■ **Task statement**: Of the lines below, report only those that contain "monoclinic".

START Extracted information

Formula & Symmetry & System & Functional & DOS within ~0.4 eV of E$_{F}$ [states/eV per atom] \\
\hline
Al$_{2}$CuAgTa$_{2}$ & Pm & Sc$_{\mathrm{Ta}}$ defect (next to 2 Ag, 7 Al, 3 Cu and 4 Ta), 1-in-12 replacement & HISS & 0.432 \\
Ta2Nb3VC3 & P3m1 & neutral Nb-on-Ta antisite (site 2 of 2), 36-atom cell & DFT (r2SCAN) & 0.388 \\
ZnAg$_{4}$Sr & P3m1 & Y$_{\mathrm{Sr}}$ defect, 1-in-9 replacement & r2SCAN+SOC & 0.386 \\
Zn$_{3}$Au$_{2}$Rh & P4/mmm & neutral Zn$_{\mathrm{Au}}$ defect, simulation box of 24 atoms & DFT (r2SCAN) & 0.261 \\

compound & symmetry & system & method & remark & result \\
\hline
triclinic Mg3ZnCd6S2Te8 & P1 & - & PBEsol & doubtful: it relaxed to a cell whose proportions differ from the given one's by over 8% & hole effective mass m_h* harmonically averaged over directions 0.441 m₀; mixing energy relative to Mg2Cd3STe4 and Zn2Cd3STe4 in the Imm2 structure 1.240 meV/atom \\
monoclinic Y2Sc6AlGaN10 & C2 & - & PBEsol & doubtful: the gap is so narrow that the bands may be inverted & hole effective mass m_h* harmonically averaged over directions 0.400 m₀ \\
tetragonal ZrSnO4 & I4_1md & - & PBEsol & - & hole effective mass m_h* harmonically averaged over directions 1.763 m₀; mixing energy relative to SnO2 and ZrO2 in the P42/mnm structure 36.59 meV/atom \\
tetragonal K5AuO2Te & P4/mmm & - & PBEsol & - & hole effective mass m_h* harmonically averaged over directions 1.840 m₀; Voigt–Reuss–Hill shear modulus 11.79 GPa; VRH Young's modulus 30.49 GPa; C11 44.85 GPa; C12 8.55 GPa; C13 14.78 GPa \\
monoclinic Al2PN & Cm & - & PBEsol+D3 & doubtful & hole effective mass m_h* harmonically averaged over directions 0.664 m₀ \\
monoclinic Mg2NiBr6 & C2/m & nanosheet, 1 layer & r2SCAN+D3(BJ) & - & hole effective mass m_h* harmonically averaged over directions 0.867 m₀; highest spin moment of any atom 1.553 Bohr magnetons \\
MgPb2S2Se & P3m1 & - & r2SCAN+rVV10 & - & hole effective mass m_h* harmonically averaged over directions 0.232 m₀ \\
monoclinic In4Se3S & Pm & - & N12 & - & hole effective mass m_h* harmonically averaged over directions 0.229 m₀ \\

END Extracted information

■ **Reply to the task**:
monoclinic Y2Sc6AlGaN10 & C2 & - & PBEsol & doubtful: the gap is so narrow that the bands may be inverted & hole effective mass m_h* harmonically averaged over directions 0.400 m₀ \\
monoclinic Al2PN & Cm & - & PBEsol+D3 & doubtful & hole effective mass m_h* harmonically averaged over directions 0.664 m₀ \\
monoclinic Mg2NiBr6 & C2/m & nanosheet, 1 layer & r2SCAN+D3(BJ) & - & hole effective mass m_h* harmonically averaged over directions 0.867 m₀; highest spin moment of any atom 1.553 Bohr magnetons \\
monoclinic In4Se3S & Pm & - & N12 & - & hole effective mass m_h* harmonically averaged over directions 0.229 m₀ \\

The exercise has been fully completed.